Look through the material below. Copy each line that contains the string "coupling".

★ ★ ★ ★ ★

r2SCAN run on ScHfRuZn in P4mm, #99 finished: field gradient Vzz (Zn) = 1.38 ×10²¹ V/m², field gradient's asymmetry (Zn) = 0.00, quadrupole coupling size (Zn) = 4.07 MHz, highest NQR line (Zn) = 1.22 MHz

Calculated properties

Task: estimate the DFT-r2SCAN result for Y3IrTe2 in C2/m, #12.
Answer: heat of formation -1.36 eV atom⁻¹

Task: estimate the DD-r2SCANH with spin-orbit coupling result for Li3CdSbO5 in P-1, #2.
Answer: DD-r2SCANH minimum direct gap minus fundamental gap 0.00 eV

Task: estimate the DFT-r2SCAN result for CuGa2TaN4 in Pmn2_1, #31.
Answer: calculated direct band gap 1.85 eV

Q: What does DFT-PBEsol give for TiTa2N3 in P-62m, #189?
A: The crystal density is 12.17 g/cm³, the energy above the lowest-energy combination of other phases is 132 meV/atom and the density of states at the Fermi level is 0.51 per eV per atom.

Task: estimate the DFT-r2SCAN result for Pb4TiIr3O14 in R-3m, #166.
Answer: calculated E_g 0.00 eV

Q: What does DFT-r2SCAN give for nickel monophosphide in Pbca, #61?
A: The crystal density is 5.96 g/cm³, the energy above the lowest-energy combination of other phases is 16 meV/atom, the cohesive energy per atom is 4.48 eV atom⁻¹ and the density of states at the Fermi level is 0.29 per eV per atom.

Q: What does r2SCAN+rVV10 give for LiCdGaO3 in R-3m, #166?
A: The energy above the lowest-energy combination of other phases is 229 meV/atom.

Q: What does DFT-r2SCAN give for TlIn6O9F3 in P1?
A: The mean atomic volume is 12.9 Å^3/atom.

★ ★ ★ ★ ★

▶ EXERCISE RESULT:
r2SCAN run on ScHfRuZn in P4mm, #99 finished: field gradient Vzz (Zn) = 1.38 ×10²¹ V/m², field gradient's asymmetry (Zn) = 0.00, quadrupole coupling size (Zn) = 4.07 MHz, highest NQR line (Zn) = 1.22 MHz
Task: estimate the DD-r2SCANH with spin-orbit coupling result for Li3CdSbO5 in P-1, #2.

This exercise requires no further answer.